» WORK INSTRUCTIONS
For each line below that holds "stack", return the line as it stands.

───── INFORMATION PROVIDED

When a surface Ni atom (bonded to H, 6 Al and 3 Ni, and to Se of the adsorbate; 0.1 Å below the adsorbate-free surface's top heavy atom; one of 2 alike) beside reacted H2Se (split into Se (on Al and Ni) and 2 × H (on Ni)) on clean NiAl(110) surface (adsorbate coverage of 1.08 per nm²) is calculated with PBEsol ΔSCF on r²SCAN+rVV10 geometries (remark: its lab check passed, but had no case like this; other products may be lower), the nickel 2p3/2 electron binding energy below the Fermi level after calibration against a single experimental peak is 852.78 eV and the binding energy offset of the nickel 2p3/2 photoemission peak from the substrate's own peak is -0.09 eV.
When a C atom (bonded to H, O and 2 C) of intact adsorbed AlMe2(OiPr) on AlN(0001) with 0.75 ML NH<sub>2</sub> and 0.25 ML NH<sub>3</sub> together capping every top Al atom (adsorbate coverage of 1.00 per nm²) is calculated with PBEsol ΔSCF on r²SCAN+rVV10 geometries (remark: its lab check passed, but had no case like this; the slab has an unscreened polarization field; the slab's own field lowers the top's lines by roughly 0.55 eV against the substrate's), the C 1s binding energy (referenced to the vacuum level of the adsorbate-free surface, calibrated to one measured line) is 290.39 eV.
When a stack of amorphous SiO2 on amorphous InGaZnO4 (model 2) (interface #1) is calculated with HSE (remark: one small model of the interface; this method missed its lab check), the hole barrier from the VBM of amorphous InGaZnO<sub>4</sub> to the VBM of amorphous SiO<sub>2</sub> (valence band offset) is 1.47 eV and the ΔE<sub>C</sub> = E<sub>C</sub>(a-SiO<sub>2</sub>) − E<sub>C</sub>(a-InGaZnO<sub>4</sub>) is 3.38 eV.
When 180° domain wall on (010) in ferroelectric orthorhombic Pca2_1 Hf<sub>0.5</sub>Zr<sub>0.5</sub>O<sub>2</sub> with Si substituted for Hf at the wall (with the tetragonal pattern kept and the polar layers in register, cations ordered in planes that alternate along c, at +1% biaxial strain across the polar axis, charge 0, defect at (0, 0, 0) of the non-polar parent's cell, one defect per 53 Å² of wall, wall moving with oxygen staying in its cation tetrahedron) is calculated with LDA on r²SCAN+rVV10 geometries (remark: not checked against measurements), the pristine-wall migration barrier for the same area of wall is 0.138 eV.
When carbon-doped Hf<sub>0.5</sub>Zr<sub>0.5</sub>O<sub>2</sub> in the polar Pca2_1 phase, C on 3.12% of cation sites (stress-free boundary conditions, one quasirandom Zr<sub>16</sub>Hf<sub>15</sub>CO<sub>64</sub> simulation cell, whole-cell polarization switching that swaps polar and spacer layers) is calculated with GGA-PBEsol (remark: not checked against measurements), the barrier height for polarization switching is 77.9 meV per formula unit, the relative energy of the reversed state (initial state = 0, dopants not redistributed) is 55.7 meV per formula unit and the c-axis spontaneous polarization, half the polarization change on switching is 47.7 μC/cm².
When the [1-11] step on the (110) surface of tungsten disilicide (C11b structure, unreconstructed, one layer high, from the vicinal (2 1 -1) surface with terraces 5.9 Å wide, second lowest-energy edge termination in PBEsol at midway chemical potentials, whose least coordinated atom is Si with 5 neighbours, with 1 more Si atom per period than the crystal and its terraces would have) is calculated with LDA on rescaled PBEsol geometries (remark: the same calculation in r2SCAN+rVV10 missed its lab check), the ledge energy per edge period with μ at the mean of its pure-element bounds is 541 meV, the ledge energy per unit length at the centre of the chemical potential window set by the pure elements is 120.1 meV/Å, the tungsten-rich step-edge formation energy per repeat (μ_W at its pure-element value) is 865 meV and the silicon-rich step-edge formation energy per repeat (μ_Si at its pure-element value) is 217 meV.
When a C atom (in C6H16HfN2; bonded to 3 H and N; one of 2 alike) of the adsorbed product of the step O-H* + O-Hf(NEtMe)3* → (O)2Hf(NEtMe)2* + HNEtMe (earlier: Hf(NEtMe)4 binds at O-H and loses NEtMe as HNEtMe) on hydroxylated monoclinic HfO2(001), with 7.6 bridging OH per nm² (coverage 0.95 per nm²) is calculated with r²SCAN on r²SCAN+rVV10 geometries (remark: the product may have lower forms), the ground-state Bader charge of C is 0.37 e, the atoms-in-molecules (AIM) charge on C with the core vacancy present and its charge counted is -0.77 e, the change in adsorbate Bader electron population from the ground state to the core-hole state (overestimates electron transfer) is 0.17 and the peak-to-peak variation of the initial-state carbon 1s shift among like atoms is 0.08 eV.
When a surface Ru atom (bonded to 9 Ru, and to Cl and W of the adsorbate; 0.1 Å above the adsorbate-free surface's top heavy atom; one of 2 alike) beside the adsorbed product of the step WCl5 → WCl4* + Cl* on adsorbate-free Ru (0001) facet (adsorbate coverage of 0.99 per nm²) is calculated with r²SCAN ΔSCF on r²SCAN+rVV10 geometries (remark: its lab check passed, but had no case like this; the product may have lower forms), the ruthenium 3d5/2 electron binding energy below the Fermi level after calibration against a single experimental peak is 279.69 eV, the binding energy offset of the ruthenium 3d5/2 photoemission peak from the substrate's own peak is -0.31 eV, the Ru 3d5/2 core-level shift excluding final-state screening, relative to the same line of the substrate is -0.27 eV and the Ru 3d5/2 final-state shift vs. the substrate line is -0.04 eV.
We ran r²SCAN on HSE06 geometries on interstitial gallium in gallium(III) phosphide (spin-1/2 center with charge +2 and near-T<sub>d</sub> symmetry) and found that its combined contribution of all gallium atoms to the net spin magnetisation is 0.61 electrons and its combined contribution of all phosphorus atoms to the net spin magnetisation is 0.39 electrons.
When an isolated neutral O–Si atom pair (b = 0 trajectory on the lowest electronic state found, as a function of relative translational energy) is calculated with scalar-relativistic LDA (remark: not checked against measurements), the internuclear separation at closest approach for E = 1 eV is 1.113 Å, the internuclear separation at closest approach for E = 3 eV is 1.090 Å, the internuclear separation at closest approach for E = 10 eV is 1.027 Å, the internuclear separation at closest approach for E = 30 eV is 0.916 Å, the internuclear separation at closest approach for E = 100 eV is 0.722 Å and the internuclear separation at closest approach for E = 300 eV is 0.4965 Å.
We ran a collision-limit estimate on CCSD(T)//PBE0-D3(BJ) on the gas-phase reaction Si(NHEt)(OMe)3 → Si(OMe)3 + NHEt (remark: not checked against measurements) and found that its log10 of the upper-bound first-order rate constant (s⁻¹) in the high-pressure limit at 200 °C is -30.7, its log10 of the upper-bound first-order rate constant (s⁻¹) in the high-pressure limit at 300 °C is -21.9 and its log10 of the upper-bound first-order rate constant (s⁻¹) in the high-pressure limit at 400 °C is -15.7.
We ran RPBE//r²SCAN+rVV10 on the reaction Mg* + 2 Htfac(g) → Mg vacancy holding 2 H + Mg(tfac)2(g) (tfac = trifluoroacetylacetonate) at a top Mg atom (originally bonded to 5 O) on bare MgO(100) (1.41 nm² cell) (remark: r2SCAN+rVV10 missed its lab check on which materials etch) and found that its ΔE<sub>rxn</sub> per atom removed (overall reaction) is -0.15 eV.
We ran r²SCAN-D4//ωB97X-D3(BJ) on the dissociative attachment process e + CH<sub>2</sub>FI → H + CHFI⁻ in the gas phase (remark: not checked against measurements) and found that its 0 K thermochemical limit for the reaction is 2.56 eV.
When Cd<sub>2</sub>Au<sub>4</sub>Ca (space group I4/mmm) (r²SCAN geometry) is calculated with LAK, the G/A (ballistic) across (001) is 0.445 ×10¹⁵ S/m², the G/A (ballistic) across (100) is 0.485 ×10¹⁵ S/m², the G/A (ballistic) across (110) is 0.473 ×10¹⁵ S/m², the G/A (ballistic) across (101) is 0.457 ×10¹⁵ S/m² and the G/A (ballistic) across (111) is 0.464 ×10¹⁵ S/m².
When an O atom (bonded to 2 In, 1 Ga and 1 Zn; 3.92 Å from the defect) at an O vacancy holding one H (charge +1; as H on metal; the missing O was bonded to 1 In and 2 Ga; nearest metals Ga at 1.9 Å, Ga at 1.9 Å, In at 2.7 Å, Zn at 3.4 Å and In at 3.5 Å) in amorphous mixed oxide of indium, gallium and zinc in the atomic proportions 1:3:2 is calculated with r²SCAN (remark: such values missed their lab check; a learned potential made the glass), the ¹⁷O quadrupolar coupling constant C_Q is -2.58 MHz and the electric field gradient asymmetry parameter is 0.54.
We ran r²SCAN on Cl on Cu's site in Cu3Al (space group Pmmn) (the 4e Cu site, with the a axis shorter than b) and found that its relaxation volume in a 192-site supercell is 11.2 Å3, its separation between the defect atom and its nearest Al neighbour is 2.44 Å, its distance of the Cl defect atom from the centre of its site is 0.36 Å and its QTAIM charge of the Cl defect atom is -0.83 e.
We ran PBEsol on HSE06 geometries on interstitial H (charge +1; 5.4 Å into the amorphous SiO2 from the interface; nearest its centre are H at 0.0 Å, O at 1.0 Å and O at 2.1 Å) in a stack of SiO<sub>2</sub>/Si(001) (model 2) (remark: atoms' shifts narrowly missed their lab check; one small model of the interface) and found that its defect-induced O 1s core-level binding energy shift (initial-state approximation, single atom at 2.8 Å from the defect centre, higher-valued of 2 groups there) is 1.25 eV, its change in initial-state Si 2p binding energy caused by the defect at one atom 2.9 Å from its centre is 1.02 eV, its change in initial-state Si 2p binding energy caused by the defect at one atom 3.1 Å from its centre is 0.82 eV, its change in initial-state O 1s binding energy caused by the defect at one atom 3.1 Å from its centre is 1.14 eV, its change in initial-state O 1s binding energy caused by the defect at one atom 3.3 Å from its centre is 0.73 eV and its defect-induced O 1s XPS binding energy shift in the initial-state approximation, averaged over 3 atoms located 3.4 Å from the center of the defect is 1.18 eV.
We ran r²SCAN+rVV10 on Al/RuAl(110) (single adatom, bare surface) (remark: this method missed its lab check on metal adatoms; the program warned about an electronic state; the slab's magnetism may be an artefact) and found that its E<sub>ad</sub>, free-atom reference (negative for exothermic adsorption) is -4.535 eV.
We ran PW6B95-D3(BJ)//ωB97X-D3(BJ) on the reactant-complex minimum on the gas-phase potential energy surface for the oxidative addition CuI + HCl → CuHClI (2S+1 = 1) (remark: not checked against measurements) and found that its 298 K enthalpy referenced to the isolated reactants is -65.3 kJ/mol.
When a Ga atom (neighbours O at 1.86, 1.87 and 1.87 Å; H at 1.53 Å; nearest metal Ga at 2.95 Å; 1.53 Å from the defect) at an O vacancy holding one H (charge 0; as H on metal; the missing O was bonded to 3 Ga; nearest metals Ga at 1.8 Å, Ga at 2.0 Å, Ga at 2.1 Å, Ga at 3.2 Å and Ga at 3.4 Å) in Ga<sub>2</sub>O<sub>3</sub> in the amorphous state is calculated with LAK on r²SCAN geometries (remark: a learned potential made the glass; this form is never the stable one in HSE06), the spin-up minus spin-down s-electron count in the atomic PAW sphere is 0.012 electrons, the p component of the local spin magnetization in the PAW sphere is 0.015 electrons and the d-projected spin population within the atomic PAW sphere is 0.004 electrons.
When the gas-phase dissociative ionization e⁻ + PMe2(NEt2) → PMe2⁺ + NEt2 + 2 e⁻ is calculated with PBE0-D3(BJ)//ωB97X-D3(BJ) (remark: not checked against measurements), the 0 K thermochemical limit for the reaction is 10.73 eV.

──────────

» SOLUTION TO THIS EXERCISE
When a stack of amorphous SiO2 on amorphous InGaZnO4 (model 2) (interface #1) is calculated with HSE (remark: one small model of the interface; this method missed its lab check), the hole barrier from the VBM of amorphous InGaZnO<sub>4</sub> to the VBM of amorphous SiO<sub>2</sub> (valence band offset) is 1.47 eV and the ΔE<sub>C</sub> = E<sub>C</sub>(a-SiO<sub>2</sub>) − E<sub>C</sub>(a-InGaZnO<sub>4</sub>) is 3.38 eV.
We ran PBEsol on HSE06 geometries on interstitial H (charge +1; 5.4 Å into the amorphous SiO2 from the interface; nearest its centre are H at 0.0 Å, O at 1.0 Å and O at 2.1 Å) in a stack of SiO<sub>2</sub>/Si(001) (model 2) (remark: atoms' shifts narrowly missed their lab check; one small model of the interface) and found that its defect-induced O 1s core-level binding energy shift (initial-state approximation, single atom at 2.8 Å from the defect centre, higher-valued of 2 groups there) is 1.25 eV, its change in initial-state Si 2p binding energy caused by the defect at one atom 2.9 Å from its centre is 1.02 eV, its change in initial-state Si 2p binding energy caused by the defect at one atom 3.1 Å from its centre is 0.82 eV, its change in initial-state O 1s binding energy caused by the defect at one atom 3.1 Å from its centre is 1.14 eV, its change in initial-state O 1s binding energy caused by the defect at one atom 3.3 Å from its centre is 0.73 eV and its defect-induced O 1s XPS binding energy shift in the initial-state approximation, averaged over 3 atoms located 3.4 Å from the center of the defect is 1.18 eV.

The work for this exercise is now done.